DESCRIPTION OF THE TASK ->
Find the lines in the records below that contain "volume", and report each of them.

INPUT DATA ->

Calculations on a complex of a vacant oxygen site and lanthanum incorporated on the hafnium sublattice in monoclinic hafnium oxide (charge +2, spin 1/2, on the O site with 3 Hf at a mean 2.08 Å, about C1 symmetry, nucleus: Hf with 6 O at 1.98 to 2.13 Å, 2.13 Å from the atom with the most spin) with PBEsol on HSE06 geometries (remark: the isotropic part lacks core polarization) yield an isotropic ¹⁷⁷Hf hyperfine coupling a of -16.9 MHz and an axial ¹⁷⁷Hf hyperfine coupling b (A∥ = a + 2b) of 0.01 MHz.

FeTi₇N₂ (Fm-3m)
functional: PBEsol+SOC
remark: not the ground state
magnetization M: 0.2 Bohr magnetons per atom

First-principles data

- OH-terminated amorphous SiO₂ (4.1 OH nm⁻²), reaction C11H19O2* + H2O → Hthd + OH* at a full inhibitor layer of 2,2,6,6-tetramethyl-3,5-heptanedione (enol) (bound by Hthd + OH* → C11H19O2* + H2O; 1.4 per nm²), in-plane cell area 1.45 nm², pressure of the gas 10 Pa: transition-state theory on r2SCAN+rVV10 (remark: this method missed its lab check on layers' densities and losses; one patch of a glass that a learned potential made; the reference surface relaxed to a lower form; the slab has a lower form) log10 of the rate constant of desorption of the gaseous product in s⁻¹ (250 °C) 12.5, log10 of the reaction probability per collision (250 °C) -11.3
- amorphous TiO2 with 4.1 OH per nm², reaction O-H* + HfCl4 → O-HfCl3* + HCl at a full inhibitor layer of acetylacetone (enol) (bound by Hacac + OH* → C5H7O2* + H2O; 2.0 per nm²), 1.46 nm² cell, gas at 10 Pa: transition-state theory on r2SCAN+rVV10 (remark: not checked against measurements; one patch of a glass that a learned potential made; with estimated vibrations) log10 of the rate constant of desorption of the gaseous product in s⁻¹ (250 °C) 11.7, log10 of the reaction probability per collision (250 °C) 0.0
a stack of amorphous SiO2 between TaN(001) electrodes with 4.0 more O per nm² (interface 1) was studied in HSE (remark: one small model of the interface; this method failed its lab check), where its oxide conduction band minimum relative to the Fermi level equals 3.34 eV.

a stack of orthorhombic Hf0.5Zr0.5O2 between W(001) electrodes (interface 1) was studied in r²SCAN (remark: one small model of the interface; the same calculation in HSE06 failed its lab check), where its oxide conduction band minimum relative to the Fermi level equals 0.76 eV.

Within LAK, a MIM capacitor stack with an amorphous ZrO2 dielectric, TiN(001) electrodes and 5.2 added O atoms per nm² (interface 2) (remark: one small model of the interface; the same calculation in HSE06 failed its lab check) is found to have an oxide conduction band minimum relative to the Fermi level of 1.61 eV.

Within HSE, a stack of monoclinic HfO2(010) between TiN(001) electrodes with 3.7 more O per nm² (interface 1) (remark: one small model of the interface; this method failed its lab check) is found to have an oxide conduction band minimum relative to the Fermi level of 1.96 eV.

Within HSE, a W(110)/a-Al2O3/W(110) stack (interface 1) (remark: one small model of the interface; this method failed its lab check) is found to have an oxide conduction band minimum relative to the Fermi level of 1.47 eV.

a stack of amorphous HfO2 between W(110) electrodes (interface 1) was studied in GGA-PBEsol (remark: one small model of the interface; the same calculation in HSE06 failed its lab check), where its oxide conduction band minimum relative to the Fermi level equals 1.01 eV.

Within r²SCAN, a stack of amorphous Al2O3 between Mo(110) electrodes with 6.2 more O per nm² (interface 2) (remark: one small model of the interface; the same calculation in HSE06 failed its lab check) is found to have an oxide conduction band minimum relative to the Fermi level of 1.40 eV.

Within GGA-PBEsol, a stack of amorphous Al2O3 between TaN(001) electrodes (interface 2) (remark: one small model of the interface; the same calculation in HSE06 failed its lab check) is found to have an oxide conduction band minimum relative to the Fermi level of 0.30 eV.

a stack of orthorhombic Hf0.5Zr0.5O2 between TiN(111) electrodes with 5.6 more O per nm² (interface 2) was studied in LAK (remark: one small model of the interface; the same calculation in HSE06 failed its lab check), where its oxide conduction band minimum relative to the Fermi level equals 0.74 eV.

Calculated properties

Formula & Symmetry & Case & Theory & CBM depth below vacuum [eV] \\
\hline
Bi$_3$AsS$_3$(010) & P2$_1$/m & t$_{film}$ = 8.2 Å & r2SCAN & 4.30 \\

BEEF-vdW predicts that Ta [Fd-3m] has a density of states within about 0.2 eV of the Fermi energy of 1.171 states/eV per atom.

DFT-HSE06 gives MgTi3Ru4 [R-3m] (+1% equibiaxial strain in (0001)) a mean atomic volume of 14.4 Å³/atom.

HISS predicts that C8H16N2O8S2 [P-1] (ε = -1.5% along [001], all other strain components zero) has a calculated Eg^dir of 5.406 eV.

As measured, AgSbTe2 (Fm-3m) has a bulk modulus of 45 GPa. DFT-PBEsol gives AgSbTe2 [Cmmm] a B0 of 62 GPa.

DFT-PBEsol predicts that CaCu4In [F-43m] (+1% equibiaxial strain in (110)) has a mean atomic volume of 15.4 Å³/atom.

OUTPUT BELOW ->
DFT-HSE06 gives MgTi3Ru4 [R-3m] (+1% equibiaxial strain in (0001)) a mean atomic volume of 14.4 Å³/atom.
DFT-PBEsol predicts that CaCu4In [F-43m] (+1% equibiaxial strain in (110)) has a mean atomic volume of 15.4 Å³/atom.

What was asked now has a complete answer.